▶ _Exercise objective_
Take the entries that follow and return exactly the lines from the one holding "ML-r²SCAN+rVV10 with HSE06 band edges run on Cu3NbS4(110)" through the one holding "ML-r²SCAN+rVV10 with HSE06 band edges run on InGaP2(100)", both included. Nothing else is needed.

Dataset records
--------------------------------------------------

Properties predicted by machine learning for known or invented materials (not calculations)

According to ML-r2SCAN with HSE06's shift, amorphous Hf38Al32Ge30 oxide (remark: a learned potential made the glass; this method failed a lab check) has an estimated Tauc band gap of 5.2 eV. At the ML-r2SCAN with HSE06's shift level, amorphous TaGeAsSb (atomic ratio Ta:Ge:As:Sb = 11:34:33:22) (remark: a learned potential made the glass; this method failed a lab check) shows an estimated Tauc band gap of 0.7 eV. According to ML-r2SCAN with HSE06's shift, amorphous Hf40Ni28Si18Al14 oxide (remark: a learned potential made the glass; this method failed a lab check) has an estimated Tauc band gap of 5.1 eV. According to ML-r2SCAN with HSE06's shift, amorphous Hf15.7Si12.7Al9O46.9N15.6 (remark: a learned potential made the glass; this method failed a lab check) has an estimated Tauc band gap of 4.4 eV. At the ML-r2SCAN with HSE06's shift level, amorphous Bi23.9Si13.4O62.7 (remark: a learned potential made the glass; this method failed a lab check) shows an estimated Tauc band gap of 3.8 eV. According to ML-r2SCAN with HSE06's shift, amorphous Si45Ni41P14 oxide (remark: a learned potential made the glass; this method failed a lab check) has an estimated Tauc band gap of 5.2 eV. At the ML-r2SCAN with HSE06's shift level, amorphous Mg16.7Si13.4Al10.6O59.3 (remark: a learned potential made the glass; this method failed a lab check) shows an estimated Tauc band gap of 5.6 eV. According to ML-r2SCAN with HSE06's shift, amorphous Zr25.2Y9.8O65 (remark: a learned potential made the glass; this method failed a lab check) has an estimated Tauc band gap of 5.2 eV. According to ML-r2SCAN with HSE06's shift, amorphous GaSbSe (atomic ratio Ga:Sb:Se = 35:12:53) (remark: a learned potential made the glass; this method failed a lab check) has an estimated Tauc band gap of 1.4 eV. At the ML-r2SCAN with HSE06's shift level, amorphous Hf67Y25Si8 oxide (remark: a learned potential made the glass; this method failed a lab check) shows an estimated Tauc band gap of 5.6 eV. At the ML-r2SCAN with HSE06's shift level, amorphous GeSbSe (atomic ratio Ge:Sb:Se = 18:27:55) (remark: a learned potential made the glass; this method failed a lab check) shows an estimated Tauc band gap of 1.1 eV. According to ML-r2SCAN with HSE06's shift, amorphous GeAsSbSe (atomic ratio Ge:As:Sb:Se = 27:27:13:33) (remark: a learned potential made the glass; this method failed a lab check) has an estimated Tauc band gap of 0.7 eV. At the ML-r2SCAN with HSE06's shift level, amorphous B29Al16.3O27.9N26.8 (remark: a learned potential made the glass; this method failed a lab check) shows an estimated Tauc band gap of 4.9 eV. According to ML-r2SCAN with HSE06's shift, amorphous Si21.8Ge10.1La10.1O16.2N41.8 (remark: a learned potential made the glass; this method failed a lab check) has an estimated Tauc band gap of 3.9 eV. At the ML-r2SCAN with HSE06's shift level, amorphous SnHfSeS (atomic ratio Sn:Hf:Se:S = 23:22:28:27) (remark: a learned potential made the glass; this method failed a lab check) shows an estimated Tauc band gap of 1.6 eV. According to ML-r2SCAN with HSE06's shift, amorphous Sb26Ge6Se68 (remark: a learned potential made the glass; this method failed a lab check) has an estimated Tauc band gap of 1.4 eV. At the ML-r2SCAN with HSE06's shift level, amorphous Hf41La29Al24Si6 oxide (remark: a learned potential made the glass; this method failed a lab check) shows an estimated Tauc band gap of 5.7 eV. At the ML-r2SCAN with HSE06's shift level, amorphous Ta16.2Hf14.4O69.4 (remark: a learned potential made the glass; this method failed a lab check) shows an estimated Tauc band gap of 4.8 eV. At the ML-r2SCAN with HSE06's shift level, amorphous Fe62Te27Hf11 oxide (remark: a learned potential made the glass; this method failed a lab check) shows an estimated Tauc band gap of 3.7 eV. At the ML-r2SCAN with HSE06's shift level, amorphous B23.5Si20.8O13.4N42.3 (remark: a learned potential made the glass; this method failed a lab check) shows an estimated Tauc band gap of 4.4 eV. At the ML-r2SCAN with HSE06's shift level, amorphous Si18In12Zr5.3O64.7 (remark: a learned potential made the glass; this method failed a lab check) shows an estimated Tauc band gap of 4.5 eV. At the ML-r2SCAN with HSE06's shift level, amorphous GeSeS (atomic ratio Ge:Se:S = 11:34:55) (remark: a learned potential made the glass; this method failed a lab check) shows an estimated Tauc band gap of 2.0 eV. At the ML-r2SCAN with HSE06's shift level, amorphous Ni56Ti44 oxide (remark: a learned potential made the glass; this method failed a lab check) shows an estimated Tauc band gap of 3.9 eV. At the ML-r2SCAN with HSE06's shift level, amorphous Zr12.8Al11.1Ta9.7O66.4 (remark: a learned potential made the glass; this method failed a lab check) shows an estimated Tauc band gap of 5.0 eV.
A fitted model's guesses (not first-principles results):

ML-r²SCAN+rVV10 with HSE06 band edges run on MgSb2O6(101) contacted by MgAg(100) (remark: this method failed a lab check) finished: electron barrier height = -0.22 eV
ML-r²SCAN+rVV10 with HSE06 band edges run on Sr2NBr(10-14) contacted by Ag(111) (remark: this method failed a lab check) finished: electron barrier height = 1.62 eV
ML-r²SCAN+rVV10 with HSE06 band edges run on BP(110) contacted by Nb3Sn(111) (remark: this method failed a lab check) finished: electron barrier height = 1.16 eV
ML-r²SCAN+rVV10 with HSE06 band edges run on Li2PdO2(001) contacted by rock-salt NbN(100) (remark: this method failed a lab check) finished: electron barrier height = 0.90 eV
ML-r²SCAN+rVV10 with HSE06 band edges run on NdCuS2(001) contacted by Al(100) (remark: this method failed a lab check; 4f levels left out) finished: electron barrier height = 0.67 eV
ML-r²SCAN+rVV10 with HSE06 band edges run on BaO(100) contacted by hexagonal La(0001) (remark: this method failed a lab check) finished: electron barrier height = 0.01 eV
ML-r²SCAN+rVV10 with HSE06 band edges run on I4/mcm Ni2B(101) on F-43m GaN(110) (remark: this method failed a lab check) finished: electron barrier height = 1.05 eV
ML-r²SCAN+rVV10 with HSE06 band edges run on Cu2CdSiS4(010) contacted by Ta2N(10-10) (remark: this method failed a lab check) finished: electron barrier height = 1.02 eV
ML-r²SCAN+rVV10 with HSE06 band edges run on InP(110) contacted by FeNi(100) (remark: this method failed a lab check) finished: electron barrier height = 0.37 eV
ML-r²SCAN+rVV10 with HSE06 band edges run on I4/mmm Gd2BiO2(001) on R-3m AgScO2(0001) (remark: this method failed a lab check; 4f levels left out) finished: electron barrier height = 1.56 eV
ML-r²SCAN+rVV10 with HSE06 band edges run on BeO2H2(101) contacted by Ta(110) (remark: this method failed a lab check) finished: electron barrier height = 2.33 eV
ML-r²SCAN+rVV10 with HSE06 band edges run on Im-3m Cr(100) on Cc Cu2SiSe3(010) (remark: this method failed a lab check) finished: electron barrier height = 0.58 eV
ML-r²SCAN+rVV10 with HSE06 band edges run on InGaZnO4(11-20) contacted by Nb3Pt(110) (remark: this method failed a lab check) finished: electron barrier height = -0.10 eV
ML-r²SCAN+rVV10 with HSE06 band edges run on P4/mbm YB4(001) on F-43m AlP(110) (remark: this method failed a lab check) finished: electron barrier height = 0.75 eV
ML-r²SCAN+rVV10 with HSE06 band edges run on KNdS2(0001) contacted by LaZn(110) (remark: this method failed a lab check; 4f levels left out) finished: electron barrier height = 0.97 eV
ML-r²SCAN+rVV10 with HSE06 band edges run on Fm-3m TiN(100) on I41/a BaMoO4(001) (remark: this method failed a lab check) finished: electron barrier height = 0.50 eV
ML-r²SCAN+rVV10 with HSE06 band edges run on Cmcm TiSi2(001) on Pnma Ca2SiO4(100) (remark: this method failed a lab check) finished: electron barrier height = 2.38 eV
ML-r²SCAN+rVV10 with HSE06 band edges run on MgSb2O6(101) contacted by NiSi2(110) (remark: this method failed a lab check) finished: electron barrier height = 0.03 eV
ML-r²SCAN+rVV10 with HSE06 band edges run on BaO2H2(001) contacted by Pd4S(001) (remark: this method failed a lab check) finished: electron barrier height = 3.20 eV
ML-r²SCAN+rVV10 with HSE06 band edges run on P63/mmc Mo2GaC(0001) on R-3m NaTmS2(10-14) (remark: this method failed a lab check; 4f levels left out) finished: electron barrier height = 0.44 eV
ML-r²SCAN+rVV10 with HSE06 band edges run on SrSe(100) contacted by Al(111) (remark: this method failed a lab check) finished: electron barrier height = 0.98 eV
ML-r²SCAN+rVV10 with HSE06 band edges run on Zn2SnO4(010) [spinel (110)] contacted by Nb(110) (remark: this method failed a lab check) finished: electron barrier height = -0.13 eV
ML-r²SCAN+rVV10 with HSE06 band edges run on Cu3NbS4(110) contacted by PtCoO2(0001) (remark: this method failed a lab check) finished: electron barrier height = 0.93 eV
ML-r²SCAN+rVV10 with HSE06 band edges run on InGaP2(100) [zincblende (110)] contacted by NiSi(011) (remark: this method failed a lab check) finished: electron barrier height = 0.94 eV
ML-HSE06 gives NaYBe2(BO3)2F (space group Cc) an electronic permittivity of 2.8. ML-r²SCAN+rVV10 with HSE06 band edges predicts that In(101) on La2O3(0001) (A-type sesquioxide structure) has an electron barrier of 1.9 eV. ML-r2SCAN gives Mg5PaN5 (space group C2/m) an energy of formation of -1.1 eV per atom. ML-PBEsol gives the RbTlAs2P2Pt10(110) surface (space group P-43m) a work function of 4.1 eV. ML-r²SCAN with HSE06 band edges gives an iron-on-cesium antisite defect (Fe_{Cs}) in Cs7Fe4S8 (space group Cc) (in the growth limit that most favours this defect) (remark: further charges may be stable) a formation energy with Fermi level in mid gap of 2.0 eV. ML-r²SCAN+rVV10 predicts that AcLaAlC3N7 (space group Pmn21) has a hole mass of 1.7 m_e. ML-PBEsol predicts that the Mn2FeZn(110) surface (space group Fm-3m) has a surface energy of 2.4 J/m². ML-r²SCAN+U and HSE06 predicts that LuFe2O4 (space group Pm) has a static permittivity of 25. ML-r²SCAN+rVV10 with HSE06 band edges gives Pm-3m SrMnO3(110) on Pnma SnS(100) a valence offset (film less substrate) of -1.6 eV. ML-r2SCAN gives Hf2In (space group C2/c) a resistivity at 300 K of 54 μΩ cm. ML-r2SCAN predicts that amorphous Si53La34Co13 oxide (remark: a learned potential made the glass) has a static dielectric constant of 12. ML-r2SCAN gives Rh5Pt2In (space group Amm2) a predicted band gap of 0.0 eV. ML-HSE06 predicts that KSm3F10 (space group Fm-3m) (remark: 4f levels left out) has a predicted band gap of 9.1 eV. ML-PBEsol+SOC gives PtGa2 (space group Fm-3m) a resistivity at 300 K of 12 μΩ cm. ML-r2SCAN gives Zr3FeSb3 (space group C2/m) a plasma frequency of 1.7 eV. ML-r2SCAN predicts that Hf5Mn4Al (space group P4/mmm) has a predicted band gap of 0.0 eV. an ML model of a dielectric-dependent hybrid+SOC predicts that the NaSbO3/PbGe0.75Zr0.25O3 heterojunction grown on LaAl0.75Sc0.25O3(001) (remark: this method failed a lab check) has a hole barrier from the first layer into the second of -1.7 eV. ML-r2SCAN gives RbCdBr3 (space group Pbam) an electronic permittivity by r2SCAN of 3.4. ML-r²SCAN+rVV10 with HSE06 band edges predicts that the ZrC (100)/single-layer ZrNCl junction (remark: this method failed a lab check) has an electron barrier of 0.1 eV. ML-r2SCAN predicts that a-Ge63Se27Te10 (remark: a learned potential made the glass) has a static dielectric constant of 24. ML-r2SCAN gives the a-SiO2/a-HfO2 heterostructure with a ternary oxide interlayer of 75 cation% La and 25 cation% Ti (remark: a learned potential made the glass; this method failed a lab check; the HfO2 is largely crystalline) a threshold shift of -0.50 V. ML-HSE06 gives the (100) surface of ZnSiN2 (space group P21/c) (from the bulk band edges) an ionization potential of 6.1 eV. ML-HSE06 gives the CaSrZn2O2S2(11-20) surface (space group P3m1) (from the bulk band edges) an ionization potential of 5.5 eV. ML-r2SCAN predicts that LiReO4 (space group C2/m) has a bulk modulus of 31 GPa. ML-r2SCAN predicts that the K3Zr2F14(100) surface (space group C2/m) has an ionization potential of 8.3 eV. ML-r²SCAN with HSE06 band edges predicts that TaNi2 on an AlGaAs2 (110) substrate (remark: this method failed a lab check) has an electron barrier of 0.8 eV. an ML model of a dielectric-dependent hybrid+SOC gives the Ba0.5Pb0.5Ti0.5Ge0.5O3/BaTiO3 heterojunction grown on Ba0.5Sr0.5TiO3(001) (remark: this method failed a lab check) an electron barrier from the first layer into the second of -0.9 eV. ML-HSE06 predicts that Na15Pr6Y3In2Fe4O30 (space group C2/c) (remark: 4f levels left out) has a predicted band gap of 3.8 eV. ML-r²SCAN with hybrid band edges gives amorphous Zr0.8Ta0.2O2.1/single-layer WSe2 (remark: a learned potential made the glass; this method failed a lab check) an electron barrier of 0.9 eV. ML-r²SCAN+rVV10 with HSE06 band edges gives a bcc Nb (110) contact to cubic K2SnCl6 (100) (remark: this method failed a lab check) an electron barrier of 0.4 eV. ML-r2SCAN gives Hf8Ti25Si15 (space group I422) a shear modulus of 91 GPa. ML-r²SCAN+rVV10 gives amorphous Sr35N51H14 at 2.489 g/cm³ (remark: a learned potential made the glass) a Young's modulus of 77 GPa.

--------------------------------------------------

▶ _Response to this task_
ML-r²SCAN+rVV10 with HSE06 band edges run on Cu3NbS4(110) contacted by PtCoO2(0001) (remark: this method failed a lab check) finished: electron barrier height = 0.93 eV
ML-r²SCAN+rVV10 with HSE06 band edges run on InGaP2(100) [zincblende (110)] contacted by NiSi(011) (remark: this method failed a lab check) finished: electron barrier height = 0.94 eV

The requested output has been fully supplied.